**Task to carry out**
Write out, word for word, every line in the data below from the one containing "Mg -18.211 10.493 13.007" to the one containing "S -18.211 15.674 15.675", both of them included.

**Records contained in a dataset**
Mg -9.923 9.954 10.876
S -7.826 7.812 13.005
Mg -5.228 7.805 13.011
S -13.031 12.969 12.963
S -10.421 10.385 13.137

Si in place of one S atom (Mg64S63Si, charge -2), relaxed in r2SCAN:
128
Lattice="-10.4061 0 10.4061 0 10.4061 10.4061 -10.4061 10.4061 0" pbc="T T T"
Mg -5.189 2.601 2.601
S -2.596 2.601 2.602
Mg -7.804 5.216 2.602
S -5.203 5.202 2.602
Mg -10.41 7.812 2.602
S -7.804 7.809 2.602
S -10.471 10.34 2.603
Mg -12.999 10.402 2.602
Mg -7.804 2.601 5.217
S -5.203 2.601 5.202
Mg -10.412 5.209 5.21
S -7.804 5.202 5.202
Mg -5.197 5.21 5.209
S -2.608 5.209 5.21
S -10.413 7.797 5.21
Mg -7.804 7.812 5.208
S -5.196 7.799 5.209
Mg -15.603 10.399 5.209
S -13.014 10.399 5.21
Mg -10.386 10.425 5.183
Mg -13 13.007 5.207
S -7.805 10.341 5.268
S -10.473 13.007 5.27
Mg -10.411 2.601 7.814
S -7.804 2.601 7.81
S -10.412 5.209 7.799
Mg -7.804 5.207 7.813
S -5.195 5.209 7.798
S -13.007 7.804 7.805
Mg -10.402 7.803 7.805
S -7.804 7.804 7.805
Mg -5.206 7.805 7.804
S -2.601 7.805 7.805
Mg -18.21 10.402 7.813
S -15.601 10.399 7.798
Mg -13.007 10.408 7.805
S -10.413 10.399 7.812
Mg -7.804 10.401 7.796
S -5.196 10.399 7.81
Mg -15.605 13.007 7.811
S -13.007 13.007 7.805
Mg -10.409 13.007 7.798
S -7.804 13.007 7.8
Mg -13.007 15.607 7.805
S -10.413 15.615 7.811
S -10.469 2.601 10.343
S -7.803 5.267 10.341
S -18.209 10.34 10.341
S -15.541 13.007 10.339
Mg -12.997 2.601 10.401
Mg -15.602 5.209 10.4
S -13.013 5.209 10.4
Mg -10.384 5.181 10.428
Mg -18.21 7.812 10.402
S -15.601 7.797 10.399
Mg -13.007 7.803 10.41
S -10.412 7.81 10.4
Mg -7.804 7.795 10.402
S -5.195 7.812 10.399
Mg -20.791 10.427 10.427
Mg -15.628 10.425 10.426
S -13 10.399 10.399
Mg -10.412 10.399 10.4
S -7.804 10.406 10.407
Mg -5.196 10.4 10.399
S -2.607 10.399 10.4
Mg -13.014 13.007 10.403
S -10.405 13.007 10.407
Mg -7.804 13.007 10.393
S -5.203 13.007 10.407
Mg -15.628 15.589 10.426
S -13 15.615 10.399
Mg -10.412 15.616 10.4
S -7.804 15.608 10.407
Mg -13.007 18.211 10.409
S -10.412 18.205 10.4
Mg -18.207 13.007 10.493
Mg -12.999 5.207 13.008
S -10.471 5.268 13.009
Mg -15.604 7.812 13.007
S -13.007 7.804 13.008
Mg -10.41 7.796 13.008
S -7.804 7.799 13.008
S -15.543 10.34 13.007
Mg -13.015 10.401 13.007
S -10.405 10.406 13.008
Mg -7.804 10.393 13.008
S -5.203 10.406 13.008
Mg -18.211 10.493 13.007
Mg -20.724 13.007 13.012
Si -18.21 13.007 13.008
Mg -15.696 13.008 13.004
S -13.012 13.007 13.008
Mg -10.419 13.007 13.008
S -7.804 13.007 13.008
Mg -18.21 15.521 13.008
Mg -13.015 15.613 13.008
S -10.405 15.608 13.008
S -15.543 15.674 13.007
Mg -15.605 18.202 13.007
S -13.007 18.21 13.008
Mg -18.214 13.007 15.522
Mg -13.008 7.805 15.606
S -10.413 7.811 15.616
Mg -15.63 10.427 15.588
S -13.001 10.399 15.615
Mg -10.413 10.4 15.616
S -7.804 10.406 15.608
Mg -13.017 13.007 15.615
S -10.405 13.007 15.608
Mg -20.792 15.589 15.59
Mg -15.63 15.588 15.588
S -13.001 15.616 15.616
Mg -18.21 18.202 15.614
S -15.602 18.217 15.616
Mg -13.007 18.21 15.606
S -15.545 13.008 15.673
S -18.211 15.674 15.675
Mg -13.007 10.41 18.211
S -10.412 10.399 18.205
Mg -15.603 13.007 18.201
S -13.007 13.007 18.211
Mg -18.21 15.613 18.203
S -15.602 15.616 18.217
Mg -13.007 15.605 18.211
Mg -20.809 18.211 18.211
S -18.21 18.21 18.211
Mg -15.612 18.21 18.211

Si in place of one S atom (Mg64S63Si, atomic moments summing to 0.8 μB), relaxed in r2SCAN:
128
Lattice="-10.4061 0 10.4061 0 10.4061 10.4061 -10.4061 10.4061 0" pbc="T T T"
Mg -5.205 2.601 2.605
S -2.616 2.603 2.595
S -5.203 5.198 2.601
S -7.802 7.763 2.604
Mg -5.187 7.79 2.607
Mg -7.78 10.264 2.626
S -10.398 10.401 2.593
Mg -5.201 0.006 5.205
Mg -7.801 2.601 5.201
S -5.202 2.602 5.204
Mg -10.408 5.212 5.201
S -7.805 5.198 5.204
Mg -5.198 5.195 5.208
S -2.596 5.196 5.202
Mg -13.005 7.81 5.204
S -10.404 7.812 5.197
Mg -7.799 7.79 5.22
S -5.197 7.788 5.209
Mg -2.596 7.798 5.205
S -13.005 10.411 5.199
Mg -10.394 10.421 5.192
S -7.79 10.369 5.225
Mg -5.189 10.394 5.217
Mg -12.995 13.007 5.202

**Output for this task**
Mg -18.211 10.493 13.007
Mg -20.724 13.007 13.012
Si -18.21 13.007 13.008
Mg -15.696 13.008 13.004
S -13.012 13.007 13.008
Mg -10.419 13.007 13.008
S -7.804 13.007 13.008
Mg -18.21 15.521 13.008
Mg -13.015 15.613 13.008
S -10.405 15.608 13.008
S -15.543 15.674 13.007
Mg -15.605 18.202 13.007
S -13.007 18.21 13.008
Mg -18.214 13.007 15.522
Mg -13.008 7.805 15.606
S -10.413 7.811 15.616
Mg -15.63 10.427 15.588
S -13.001 10.399 15.615
Mg -10.413 10.4 15.616
S -7.804 10.406 15.608
Mg -13.017 13.007 15.615
S -10.405 13.007 15.608
Mg -20.792 15.589 15.59
Mg -15.63 15.588 15.588
S -13.001 15.616 15.616
Mg -18.21 18.202 15.614
S -15.602 18.217 15.616
Mg -13.007 18.21 15.606
S -15.545 13.008 15.673
S -18.211 15.674 15.675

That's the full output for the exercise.